Please return the lines of the data that contain "monoclinic".

- [Data below]:
········

Computed values

DFT (r2SCAN) run on monoclinic TaMo3PdHg [P2/m, monoclinic] finished: E_f = 0.0 eV atom⁻¹
band alignment in G0W0 (on r2SCAN's bands) run on monoclinic Bi2MoO5Cl2 [P2/c, monoclinic], (100) surface finished: G0W0 ionization potential = 9.42 eV, electron affinity from one-shot GW = 5.44 eV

········

- [Solution to this problem]:
DFT (r2SCAN) run on monoclinic TaMo3PdHg [P2/m, monoclinic] finished: E_f = 0.0 eV atom⁻¹
band alignment in G0W0 (on r2SCAN's bands) run on monoclinic Bi2MoO5Cl2 [P2/c, monoclinic], (100) surface finished: G0W0 ionization potential = 9.42 eV, electron affinity from one-shot GW = 5.44 eV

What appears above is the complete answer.